## TO DO
Searching the material below, find each line that includes the word "Fermi", and copy it.

## DATA TO EXAMINE
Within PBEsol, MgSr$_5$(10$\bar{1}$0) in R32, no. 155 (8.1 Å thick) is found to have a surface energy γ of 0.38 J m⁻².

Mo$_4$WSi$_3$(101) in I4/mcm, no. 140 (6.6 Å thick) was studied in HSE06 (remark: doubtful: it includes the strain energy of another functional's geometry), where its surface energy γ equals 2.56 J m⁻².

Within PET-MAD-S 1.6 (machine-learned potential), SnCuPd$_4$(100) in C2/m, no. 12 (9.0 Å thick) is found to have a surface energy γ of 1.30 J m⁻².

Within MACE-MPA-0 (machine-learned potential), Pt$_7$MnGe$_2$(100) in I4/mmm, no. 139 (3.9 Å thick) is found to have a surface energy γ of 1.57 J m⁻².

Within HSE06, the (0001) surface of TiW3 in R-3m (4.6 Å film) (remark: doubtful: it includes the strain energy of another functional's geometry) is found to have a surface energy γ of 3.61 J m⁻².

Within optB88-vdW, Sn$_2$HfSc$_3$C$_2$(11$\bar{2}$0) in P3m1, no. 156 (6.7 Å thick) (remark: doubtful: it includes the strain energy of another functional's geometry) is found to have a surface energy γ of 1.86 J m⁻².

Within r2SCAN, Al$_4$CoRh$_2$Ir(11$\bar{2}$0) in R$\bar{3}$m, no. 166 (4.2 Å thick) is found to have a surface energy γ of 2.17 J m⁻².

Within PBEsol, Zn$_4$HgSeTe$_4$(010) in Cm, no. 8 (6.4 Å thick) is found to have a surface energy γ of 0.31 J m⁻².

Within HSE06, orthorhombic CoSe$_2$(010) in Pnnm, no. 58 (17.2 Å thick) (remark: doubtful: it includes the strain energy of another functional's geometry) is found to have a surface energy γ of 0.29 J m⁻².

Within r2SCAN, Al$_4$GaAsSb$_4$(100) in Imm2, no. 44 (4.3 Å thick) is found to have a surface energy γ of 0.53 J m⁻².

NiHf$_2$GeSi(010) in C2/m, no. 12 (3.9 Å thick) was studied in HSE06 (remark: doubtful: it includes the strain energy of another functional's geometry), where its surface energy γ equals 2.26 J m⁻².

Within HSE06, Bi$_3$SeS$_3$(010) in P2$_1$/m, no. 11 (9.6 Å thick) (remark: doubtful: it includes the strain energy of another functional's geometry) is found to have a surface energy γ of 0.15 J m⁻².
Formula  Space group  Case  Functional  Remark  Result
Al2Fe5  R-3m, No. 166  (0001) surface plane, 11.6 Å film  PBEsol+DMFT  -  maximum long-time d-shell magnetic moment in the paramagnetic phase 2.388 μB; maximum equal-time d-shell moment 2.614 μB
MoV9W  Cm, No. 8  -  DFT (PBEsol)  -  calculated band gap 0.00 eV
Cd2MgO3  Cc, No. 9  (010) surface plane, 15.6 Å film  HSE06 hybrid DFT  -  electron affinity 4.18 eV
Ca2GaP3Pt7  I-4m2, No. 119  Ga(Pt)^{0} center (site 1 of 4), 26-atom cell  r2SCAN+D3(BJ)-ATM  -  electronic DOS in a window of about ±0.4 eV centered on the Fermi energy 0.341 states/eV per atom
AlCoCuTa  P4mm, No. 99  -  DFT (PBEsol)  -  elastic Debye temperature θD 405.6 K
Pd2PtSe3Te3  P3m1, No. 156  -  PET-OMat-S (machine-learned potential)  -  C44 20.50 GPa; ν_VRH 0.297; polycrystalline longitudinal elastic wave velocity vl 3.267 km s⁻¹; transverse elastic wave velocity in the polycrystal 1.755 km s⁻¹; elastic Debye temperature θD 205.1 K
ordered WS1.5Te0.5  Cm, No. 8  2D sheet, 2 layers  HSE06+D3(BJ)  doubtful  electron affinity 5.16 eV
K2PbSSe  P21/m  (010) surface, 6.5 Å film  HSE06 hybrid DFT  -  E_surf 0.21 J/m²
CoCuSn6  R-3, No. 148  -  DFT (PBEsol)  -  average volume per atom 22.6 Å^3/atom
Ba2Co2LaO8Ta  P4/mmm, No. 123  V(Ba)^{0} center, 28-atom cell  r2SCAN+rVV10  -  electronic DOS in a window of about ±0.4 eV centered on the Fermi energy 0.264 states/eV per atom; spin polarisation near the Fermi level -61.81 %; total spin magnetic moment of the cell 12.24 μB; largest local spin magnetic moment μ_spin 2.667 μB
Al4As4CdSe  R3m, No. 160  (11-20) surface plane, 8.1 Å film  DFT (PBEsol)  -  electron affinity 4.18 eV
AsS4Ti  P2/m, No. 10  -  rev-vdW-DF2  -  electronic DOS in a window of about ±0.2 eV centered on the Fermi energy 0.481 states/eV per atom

## WRITTEN SOLUTION
Ca2GaP3Pt7  I-4m2, No. 119  Ga(Pt)^{0} center (site 1 of 4), 26-atom cell  r2SCAN+D3(BJ)-ATM  -  electronic DOS in a window of about ±0.4 eV centered on the Fermi energy 0.341 states/eV per atom
Ba2Co2LaO8Ta  P4/mmm, No. 123  V(Ba)^{0} center, 28-atom cell  r2SCAN+rVV10  -  electronic DOS in a window of about ±0.4 eV centered on the Fermi energy 0.264 states/eV per atom; spin polarisation near the Fermi level -61.81 %; total spin magnetic moment of the cell 12.24 μB; largest local spin magnetic moment μ_spin 2.667 μB
AsS4Ti  P2/m, No. 10  -  rev-vdW-DF2  -  electronic DOS in a window of about ±0.2 eV centered on the Fermi energy 0.481 states/eV per atom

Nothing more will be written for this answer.